**Goal of the exercise:** Produce the records below again, word for word, but stop after the line that contains "Answer: thermodynamic threshold".

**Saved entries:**
[Start of section]

Computed values

Task: estimate the r2SCAN+rVV10 result for a surface Si atom (bonded to 3 Si, and to O of the adsorbate; level with the adsorbate-free surface's top heavy atom) beside reacted butanal (turned into C4H9O (with H from the slab, on Si)) on Si(100)-(2×1):H with H–Si–Si–H dimers (coverage = 0.85/nm2) (remark: other products may be lower).
Answer: shortest Si–Si bond length 2.36 Å, upper end of the Si–Si bond-length range 2.41 Å and Si(surface)-O(adsorbate) bond distance 1.65 Å

Task: estimate the PBE0-D3(BJ)//ωB97X-D3(BJ) result for the electron-induced heterolytic cleavage SnOBr2 → SnBr2⁺ + O⁻ in the gas phase (remark: not checked against measurements).
Answer: thermodynamic threshold energy at 0 K 10.29 eV

Q: What does HSE06 on r2SCAN geometries give for an In atom (bonded to 6 O; 3.39 Å from the defect) at interstitial H (charge -1; as H on metal; nearest metals In at 1.8 Å, In at 2.0 Å, In at 2.8 Å, In at 3.0 Å and In at 3.4 Å) in amorphous In-Ga-Zn oxide (In:Ga:Zn = 3:1:2) (remark: such values missed their lab check, which had only other elements; a learned potential made the glass; usually not the lowest form at this charge; includes a lasting rearrangement of the glass)?
A: The ¹¹⁵In quadrupolar coupling constant C_Q is 217 MHz.

Q: What does PBEsol on r2SCAN+rVV10 geometries give for anatase TiO2 with 2 Zn for Ti and 2 O vacancies in 8 formula units (lowest arrangement found, stress-free, space group P21, the ideal anatase cell's axes a ≤ b) (remark: not checked against measurements; the anatase cell is probably only metastable; the anatase cell is partly reconstructed)?
A: The ⟨Z*_aa⟩ of O is -2.60 e, the mean Born effective charge Z*_bb of O is -2.56 e and the mean Born effective charge Z*_cc of O is -2.65 e.

Q: What does r2SCAN+rVV10 give for HfI4 adsorbed on Cu2O(100) with 5.6×10¹⁴ cm⁻² bridging OH (copper native oxide model) (surface cell area 1.43 nm²) (remark: includes a rearrangement of the surface)?
A: The shortest adsorbate–surface Hf–O distance (Hf of the adsorbate, O of the surface) is 1.92 Å, the shortest adsorbate–surface I–Cu distance (I of the adsorbate, Cu of the surface) is 2.54 Å, the relative lengthening of the molecule's most elongated Hf-I bond upon adsorption is 13 % and the net Bader charge on the adsorbed molecule is 0.04 e.

Task: estimate the ωB97M-V/SMD//B3LYP-D4 result for TS1 for cleavage of the Si–N bond of Si(NH2)(OH)2–N(SiH3)2 (silicon nitride cluster model) by aqueous HF (3 further explicit waters, etchant at 1 mol/L, associative path; at this point: Si-F forms).
Answer: Wiberg bond index of the Si–N bond to the leaving group 0.70, intrinsic atomic orbital partial charge on the central silicon atom 1.85 e, IAO atomic charge on the departing N atom -1.34 e and Wiberg bond order (WBO) of the forming silicon–fluorine bond 0.20

Q: What does r2SCAN meta-GGA give for an In atom (bonded to 5 O; 3.73 Å from the defect) at interstitial H (charge +1; as a hydroxyl; nearest metals In at 2.5 Å, In at 2.7 Å, In at 2.8 Å, In at 2.8 Å and In at 2.9 Å) in amorphous InZnO_x (In/Zn = 5/1) (remark: such values missed their lab check, which had only other elements; a learned potential made the glass)?
A: The ¹¹⁵In quadrupolar coupling constant C_Q is 297 MHz and the quadrupole asymmetry parameter η is 0.63.

Q: What does RPBE ΔSCF on r2SCAN+rVV10 geometries give for a surface Mo atom (bonded to 10 Mo, and to C and O of the adsorbate; level with the adsorbate-free surface's top heavy atom; one of 2 alike) beside intact adsorbed CoCp(CO)2 on clean Mo(110) (coverage = 0.89/nm2) (remark: its lab check passed, but had no case like this)?
A: The Mo 3d5/2 core-level binding energy (CLBE, Fermi-level reference, aligned to one measured peak) is 227.90 eV and the XPS chemical shift of Mo 3d5/2 from the substrate component is 0.01 eV.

[End of section]

**Expected answer:**
Computed values

Task: estimate the r2SCAN+rVV10 result for a surface Si atom (bonded to 3 Si, and to O of the adsorbate; level with the adsorbate-free surface's top heavy atom) beside reacted butanal (turned into C4H9O (with H from the slab, on Si)) on Si(100)-(2×1):H with H–Si–Si–H dimers (coverage = 0.85/nm2) (remark: other products may be lower).
Answer: shortest Si–Si bond length 2.36 Å, upper end of the Si–Si bond-length range 2.41 Å and Si(surface)-O(adsorbate) bond distance 1.65 Å

Task: estimate the PBE0-D3(BJ)//ωB97X-D3(BJ) result for the electron-induced heterolytic cleavage SnOBr2 → SnBr2⁺ + O⁻ in the gas phase (remark: not checked against measurements).
Answer: thermodynamic threshold energy at 0 K 10.29 eV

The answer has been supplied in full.